▶ [YOUR INSTRUCTIONS]
Return verbatim every line from the first line of the data below to the line that contains "At the ML-r2SCAN+U+rVV10", inclusive, and no further.

▶ [TASK INPUT]
# Machine-learning estimates for known or invented materials

At the ML-r²SCAN level, Ca2BN2Br (R-3m) (at 300 K) shows a median mean free path of heat-carrying phonons of 19.0 nm.
At the ML-r2SCAN+U level, Ba4CoTaO8 (Cmmm) (at 300 K) shows a median mean free path of heat-carrying phonons of 46 nm.
At the ML-r²SCAN level, A-type terbium(III) oxide (300 K) shows a median mean free path of heat-carrying phonons of 14.5 nm.
According to ML-r²SCAN, magnesium beryllium tin arsenide (MgBeSn<sub>2</sub>As<sub>4</sub>) (I-4) (300 K) has a median mean free path of heat-carrying phonons of 208 nm.
According to ML-r²SCAN, SrGe<sub>4</sub>O<sub>9</sub> (C2) (300 K) has a median mean free path of heat-carrying phonons of 15.9 nm.
At the ML-r²SCAN level, SrPdTeO<sub>6</sub> (P-31c) (300 K) shows a median mean free path of heat-carrying phonons of 36 nm.
At the ML-r²SCAN level, CsK<sub>3</sub>Na<sub>4</sub>Li<sub>4</sub>P<sub>28</sub> (P2<sub>1</sub>2<sub>1</sub>2<sub>1</sub>) (300 K) shows a median mean free path of heat-carrying phonons of 10.6 nm.
At the ML-r²SCAN level, K9Rb3Gd4B8O24 (P21/c) (at 300 K) shows a median mean free path of heat-carrying phonons of 7.4 nm.
At the ML-r2SCAN+rVV10 level, Ca<sub>5</sub>I<sub>6</sub>Cl<sub>4</sub> (I-4m2) (300 K) shows a median mean free path of heat-carrying phonons of 9.2 nm.
At the ML-r2SCAN+U+rVV10 level, francium lithium chloride (FrLiCl<sub>3</sub>) (P6<sub>3</sub>/mmc) (300 K) shows a median mean free path of heat-carrying phonons of 6.9 nm.
According to ML-r²SCAN, Ag<sub>2</sub>Cd(SeO<sub>3</sub>)<sub>2</sub> (R-3m) (300 K) has a median mean free path of heat-carrying phonons of 4.0 nm.
According to ML-r2SCAN+rVV10, P<sub>2</sub>OS<sub>2</sub> (P1) (300 K) has a median mean free path of heat-carrying phonons of 12.3 nm.
According to ML-r2SCAN+rVV10, copper magnesium tin telluride (Cu<sub>2</sub>MgSnTe<sub>4</sub>) (I-42m) (300 K) has a median mean free path of heat-carrying phonons of 117 nm.
According to ML-r²SCAN, Sr<sub>2</sub>Bi<sub>2</sub>O<sub>2</sub>Se<sub>3</sub> (C2/m) (300 K) has a median mean free path of heat-carrying phonons of 9.1 nm.
According to ML-r2SCAN+rVV10, Y5Ag5Te5S3O2 (P21) (at 300 K) has a median mean free path of heat-carrying phonons of 4.4 nm.
According to ML-r2SCAN+rVV10, half-Heusler lithium zinc antimonide (300 K) has a median mean free path of heat-carrying phonons of 35.0 nm.
According to ML-r²SCAN, Ca<sub>3</sub>Ta<sub>6</sub>Ge<sub>4</sub>O<sub>26</sub> (P-62m) (300 K) has a median mean free path of heat-carrying phonons of 1.83 nm.
At the ML-r²SCAN level, Sr<sub>7</sub>Tl<sub>7</sub>SbBr<sub>24</sub> (P321) (300 K) shows a median mean free path of heat-carrying phonons of 5.5 nm.
At the ML-r2SCAN+rVV10 level, Cs<sub>2</sub>Li<sub>2</sub>SiS<sub>4</sub> (P4<sub>2</sub>/mcm) (300 K) shows a median mean free path of heat-carrying phonons of 22.2 nm.
At the ML-r²SCAN level, Y4Sn2S5O5 (Pnma) (at 300 K) shows a median mean free path of heat-carrying phonons of 16.6 nm.
According to ML-r2SCAN+U, LiMnCrF6 (P321) (at 300 K) has a median mean free path of heat-carrying phonons of 22.7 nm.
At the ML-r²SCAN level, barium platinum iridium oxide (BaPtIrO<sub>6</sub>) (P-31c) (300 K) shows a median mean free path of heat-carrying phonons of 21.9 nm.
At the ML-r²SCAN level, NiGaAlO4 (P4122) (at 300 K) shows a median mean free path of heat-carrying phonons of 257 nm.
According to ML-r²SCAN, Ca9MgMn7Si14S45 (C2/c) (at 300 K) has a median mean free path of heat-carrying phonons of 26.7 nm.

ML-r²SCAN predicts that Mg2BeMoO6 (P-1) has a static dielectric constant ε0 of 13.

▶ [RESPONSE TO THE TASK]
# Machine-learning estimates for known or invented materials

At the ML-r²SCAN level, Ca2BN2Br (R-3m) (at 300 K) shows a median mean free path of heat-carrying phonons of 19.0 nm.
At the ML-r2SCAN+U level, Ba4CoTaO8 (Cmmm) (at 300 K) shows a median mean free path of heat-carrying phonons of 46 nm.
At the ML-r²SCAN level, A-type terbium(III) oxide (300 K) shows a median mean free path of heat-carrying phonons of 14.5 nm.
According to ML-r²SCAN, magnesium beryllium tin arsenide (MgBeSn<sub>2</sub>As<sub>4</sub>) (I-4) (300 K) has a median mean free path of heat-carrying phonons of 208 nm.
According to ML-r²SCAN, SrGe<sub>4</sub>O<sub>9</sub> (C2) (300 K) has a median mean free path of heat-carrying phonons of 15.9 nm.
At the ML-r²SCAN level, SrPdTeO<sub>6</sub> (P-31c) (300 K) shows a median mean free path of heat-carrying phonons of 36 nm.
At the ML-r²SCAN level, CsK<sub>3</sub>Na<sub>4</sub>Li<sub>4</sub>P<sub>28</sub> (P2<sub>1</sub>2<sub>1</sub>2<sub>1</sub>) (300 K) shows a median mean free path of heat-carrying phonons of 10.6 nm.
At the ML-r²SCAN level, K9Rb3Gd4B8O24 (P21/c) (at 300 K) shows a median mean free path of heat-carrying phonons of 7.4 nm.
At the ML-r2SCAN+rVV10 level, Ca<sub>5</sub>I<sub>6</sub>Cl<sub>4</sub> (I-4m2) (300 K) shows a median mean free path of heat-carrying phonons of 9.2 nm.
At the ML-r2SCAN+U+rVV10 level, francium lithium chloride (FrLiCl<sub>3</sub>) (P6<sub>3</sub>/mmc) (300 K) shows a median mean free path of heat-carrying phonons of 6.9 nm.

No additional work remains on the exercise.